» TASK PROMPT: Repeat exactly, please, the opening lines of the data below, through and including the line where "According to ML-r²SCAN+rVV10, neutral" sits.

-------- TASK DATA --------

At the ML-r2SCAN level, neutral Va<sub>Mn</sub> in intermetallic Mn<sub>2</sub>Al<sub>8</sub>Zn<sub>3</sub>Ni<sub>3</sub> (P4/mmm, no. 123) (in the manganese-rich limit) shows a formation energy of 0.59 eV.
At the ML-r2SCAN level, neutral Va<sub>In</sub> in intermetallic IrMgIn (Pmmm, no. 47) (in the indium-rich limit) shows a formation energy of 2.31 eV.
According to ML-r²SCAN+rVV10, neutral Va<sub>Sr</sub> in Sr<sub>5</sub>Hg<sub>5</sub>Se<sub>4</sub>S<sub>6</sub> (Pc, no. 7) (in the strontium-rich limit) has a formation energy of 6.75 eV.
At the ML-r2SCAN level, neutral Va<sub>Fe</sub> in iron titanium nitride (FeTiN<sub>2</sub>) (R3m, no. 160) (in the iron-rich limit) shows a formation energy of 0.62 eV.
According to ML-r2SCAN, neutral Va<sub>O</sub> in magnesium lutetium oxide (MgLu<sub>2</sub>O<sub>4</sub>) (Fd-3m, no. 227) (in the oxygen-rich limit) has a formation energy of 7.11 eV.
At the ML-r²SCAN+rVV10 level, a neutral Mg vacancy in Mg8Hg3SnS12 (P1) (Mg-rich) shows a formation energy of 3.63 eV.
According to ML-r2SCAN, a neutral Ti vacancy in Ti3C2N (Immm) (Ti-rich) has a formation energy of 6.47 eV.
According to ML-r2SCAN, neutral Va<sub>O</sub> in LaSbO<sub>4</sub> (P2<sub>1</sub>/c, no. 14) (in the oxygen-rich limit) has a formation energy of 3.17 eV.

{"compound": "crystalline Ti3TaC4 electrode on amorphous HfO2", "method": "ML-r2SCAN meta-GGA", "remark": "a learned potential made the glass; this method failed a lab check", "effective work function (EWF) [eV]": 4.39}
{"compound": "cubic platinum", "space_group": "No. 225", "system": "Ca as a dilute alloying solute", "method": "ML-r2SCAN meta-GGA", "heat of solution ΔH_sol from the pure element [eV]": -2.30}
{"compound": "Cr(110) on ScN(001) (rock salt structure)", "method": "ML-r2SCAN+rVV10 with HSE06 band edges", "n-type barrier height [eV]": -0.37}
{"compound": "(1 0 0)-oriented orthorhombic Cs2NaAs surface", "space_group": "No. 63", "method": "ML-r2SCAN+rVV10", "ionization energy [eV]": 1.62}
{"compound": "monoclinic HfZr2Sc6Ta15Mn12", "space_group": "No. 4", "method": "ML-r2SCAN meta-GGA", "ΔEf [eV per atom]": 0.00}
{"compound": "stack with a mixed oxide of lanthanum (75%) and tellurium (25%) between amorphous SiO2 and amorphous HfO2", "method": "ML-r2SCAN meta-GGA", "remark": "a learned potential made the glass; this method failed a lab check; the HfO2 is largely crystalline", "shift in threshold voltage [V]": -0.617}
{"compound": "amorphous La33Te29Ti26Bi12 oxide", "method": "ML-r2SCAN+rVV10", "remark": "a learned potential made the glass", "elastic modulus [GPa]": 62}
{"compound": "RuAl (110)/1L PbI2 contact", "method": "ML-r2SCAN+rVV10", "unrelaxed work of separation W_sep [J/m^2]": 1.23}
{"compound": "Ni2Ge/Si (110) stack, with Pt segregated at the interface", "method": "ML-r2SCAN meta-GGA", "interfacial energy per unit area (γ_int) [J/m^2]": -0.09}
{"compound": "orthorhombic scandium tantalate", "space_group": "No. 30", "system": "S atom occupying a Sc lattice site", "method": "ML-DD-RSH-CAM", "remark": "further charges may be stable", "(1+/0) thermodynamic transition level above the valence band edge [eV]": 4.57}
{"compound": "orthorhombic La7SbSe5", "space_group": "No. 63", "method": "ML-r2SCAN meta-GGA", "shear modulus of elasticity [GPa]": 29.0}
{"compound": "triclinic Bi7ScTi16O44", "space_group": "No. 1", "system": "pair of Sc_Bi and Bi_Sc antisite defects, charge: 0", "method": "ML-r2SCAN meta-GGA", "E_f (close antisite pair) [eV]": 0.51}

--------

» EXERCISE ANSWER:
At the ML-r2SCAN level, neutral Va<sub>Mn</sub> in intermetallic Mn<sub>2</sub>Al<sub>8</sub>Zn<sub>3</sub>Ni<sub>3</sub> (P4/mmm, no. 123) (in the manganese-rich limit) shows a formation energy of 0.59 eV.
At the ML-r2SCAN level, neutral Va<sub>In</sub> in intermetallic IrMgIn (Pmmm, no. 47) (in the indium-rich limit) shows a formation energy of 2.31 eV.
According to ML-r²SCAN+rVV10, neutral Va<sub>Sr</sub> in Sr<sub>5</sub>Hg<sub>5</sub>Se<sub>4</sub>S<sub>6</sub> (Pc, no. 7) (in the strontium-rich limit) has a formation energy of 6.75 eV.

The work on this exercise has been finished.